> [What you will do]:
Set down the material exactly as given, please, from its first line through the line that includes "moduli 141.5 K".

> [Dataset content]:
DFT results

* monocalcium gallate (CaGa2O4) (space group P21/m): GGA-PBEsol Debye temperature derived from elastic moduli 539.3 K
* Al5 Mo3 (space group Cmmm): r²SCAN Debye temperature derived from elastic moduli 494.3 K
* Al1 Mo2 (space group Cmcm): HSE Debye temperature derived from elastic moduli 449.9 K
* Hf5FeS6 (space group P-31m): PET-OMat-S (machine-learned potential) (remark: not the ground state) Debye temperature derived from elastic moduli 388.8 K
* Au4 Ca1 La1 (space group Imm2): GGA-PBEsol Debye temperature derived from elastic moduli 141.5 K
* AcScSO6 (space group P312): GGA-PBEsol Debye temperature derived from elastic moduli 448.4 K
* IrPt2Zn (space group P4/mmm): HSE Debye temperature derived from elastic moduli 322.5 K
* Cs1 K1 O6 Ta2 (space group Fm-3m): SevenNet-0 (machine-learned potential) Debye temperature derived from elastic moduli 539.9 K
* W2Cu (space group P-3m1): GGA-PBEsol Debye temperature derived from elastic moduli 303.2 K
* Rh3 Ru1 (space group Pmmm): GGA-PBEsol Debye temperature derived from elastic moduli 540.7 K [measured: Rh0.75Ru0.25 (alloy, Fm-3m): Debye temperature 396.9 K (calorimetric, from 1.4 to 4.2 K data, low-temperature specific heat)]
* Al4 As2 P1 Sb1 (space group P-4m2): GGA-PBEsol Debye temperature derived from elastic moduli 370.7 K
* Mo1 Pd5 (space group Cmmm): r²SCAN Debye temperature derived from elastic moduli 359.5 K
* Ge2 Pb1 Si5 (space group Cm): GGA-PBEsol Debye temperature derived from elastic moduli 373.9 K
* Al2CO (space group P-4m2): GGA-PBEsol Debye temperature derived from elastic moduli 812.8 K
* C2 Sc2 Ta1 (space group C2/c): GGA-PBEsol Debye temperature derived from elastic moduli 547.6 K
* Ac2 O4 Zn1 (space group I4/mmm): GGA-PBEsol Debye temperature derived from elastic moduli 360.3 K
* Al2 Cu1 Zr1 (space group P4/mmm): GGA-PBEsol Debye temperature derived from elastic moduli 494.2 K
* Ag2 Ti1 (space group P6/mmm): HSE Debye temperature derived from elastic moduli 278.0 K
* NiAs-type cobalt monoantimonide (space group P63/mmc): GGA-PBEsol Debye temperature derived from elastic moduli 376.3 K
* I3 K2 Rb1 (space group P-3m1): GGA-PBEsol Debye temperature derived from elastic moduli 122.9 K
* Be2 P3 Sb1 Si2 (space group C2): MACE-MPA-0 (machine-learned potential) Debye temperature derived from elastic moduli 472.3 K
* Si2 W1 Zr1 (space group P21/m): GGA-PBEsol Debye temperature derived from elastic moduli 450.9 K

> [Solution for this task]:
DFT results

* monocalcium gallate (CaGa2O4) (space group P21/m): GGA-PBEsol Debye temperature derived from elastic moduli 539.3 K
* Al5 Mo3 (space group Cmmm): r²SCAN Debye temperature derived from elastic moduli 494.3 K
* Al1 Mo2 (space group Cmcm): HSE Debye temperature derived from elastic moduli 449.9 K
* Hf5FeS6 (space group P-31m): PET-OMat-S (machine-learned potential) (remark: not the ground state) Debye temperature derived from elastic moduli 388.8 K
* Au4 Ca1 La1 (space group Imm2): GGA-PBEsol Debye temperature derived from elastic moduli 141.5 K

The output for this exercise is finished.